REQUIRED WORK: Restate the listing below with no word altered.

##### RECORDS FOR THE TASK

β-Al0.5In0.5GaO3/β-(Al0.75Ga0.25)2O3 interface grown on β-Ga2O3(010) / an ML model of a dielectric-dependent hybrid+SOC (remark: this method failed a lab check) / electron barrier from the first layer into the second 1.6 eV
Zn3Ag7PPt5Au27 (space group P-62m) / ML-r2SCAN / shear modulus 28 GPa
glassy GeSnOx (Ge:Sn = 87:13) / ML-r²SCAN+rVV10 (remark: a learned potential made the glass) / density 4.0 g/cm³
cadmium in copper at 450 K / ML-r2SCAN / free energy of segregation to grain boundaries -0.5 eV
Ge (100)/MgY interface / ML-r²SCAN with HSE06 band edges (remark: this method failed a lab check) / electron barrier 0.3 eV
KCuTe (space group R32), absolute temperature 300 K / ML-r2SCAN / isotopically pure lattice thermal conductivity 1.3 W/(m K)
amorphous As24Te39S33Se4 / ML-r²SCAN+rVV10 (remark: a learned potential made the glass) / Young's modulus 17 GPa
MgSn2Hg3Se7 (space group P212121) / ML-r²SCAN, quasi-harmonic to first order / mean linear thermal expansion at 300 K by r2SCAN 11 10⁻⁶/K
BeIn2SiAs4 (space group I-42m) / ML-r2SCAN / energy of formation -0.3 eV/atom
Ca2MnFeGe4O12 (space group C2) / ML-r²SCAN+U and HSE06 / electronic permittivity 3.4
KEuGe2O6 (space group C2/c) / ML-r2SCAN / hole mass 9 m_e
monolayer Sb2Te3 in contact with TiN (100) / ML-r²SCAN+rVV10 / unrelaxed work of separation 0.7 J/m²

##########

OUTPUT OF THE TASK:
β-Al0.5In0.5GaO3/β-(Al0.75Ga0.25)2O3 interface grown on β-Ga2O3(010) / an ML model of a dielectric-dependent hybrid+SOC (remark: this method failed a lab check) / electron barrier from the first layer into the second 1.6 eV
Zn3Ag7PPt5Au27 (space group P-62m) / ML-r2SCAN / shear modulus 28 GPa
glassy GeSnOx (Ge:Sn = 87:13) / ML-r²SCAN+rVV10 (remark: a learned potential made the glass) / density 4.0 g/cm³
cadmium in copper at 450 K / ML-r2SCAN / free energy of segregation to grain boundaries -0.5 eV
Ge (100)/MgY interface / ML-r²SCAN with HSE06 band edges (remark: this method failed a lab check) / electron barrier 0.3 eV
KCuTe (space group R32), absolute temperature 300 K / ML-r2SCAN / isotopically pure lattice thermal conductivity 1.3 W/(m K)
amorphous As24Te39S33Se4 / ML-r²SCAN+rVV10 (remark: a learned potential made the glass) / Young's modulus 17 GPa
MgSn2Hg3Se7 (space group P212121) / ML-r²SCAN, quasi-harmonic to first order / mean linear thermal expansion at 300 K by r2SCAN 11 10⁻⁶/K
BeIn2SiAs4 (space group I-42m) / ML-r2SCAN / energy of formation -0.3 eV/atom
Ca2MnFeGe4O12 (space group C2) / ML-r²SCAN+U and HSE06 / electronic permittivity 3.4
KEuGe2O6 (space group C2/c) / ML-r2SCAN / hole mass 9 m_e
monolayer Sb2Te3 in contact with TiN (100) / ML-r²SCAN+rVV10 / unrelaxed work of separation 0.7 J/m²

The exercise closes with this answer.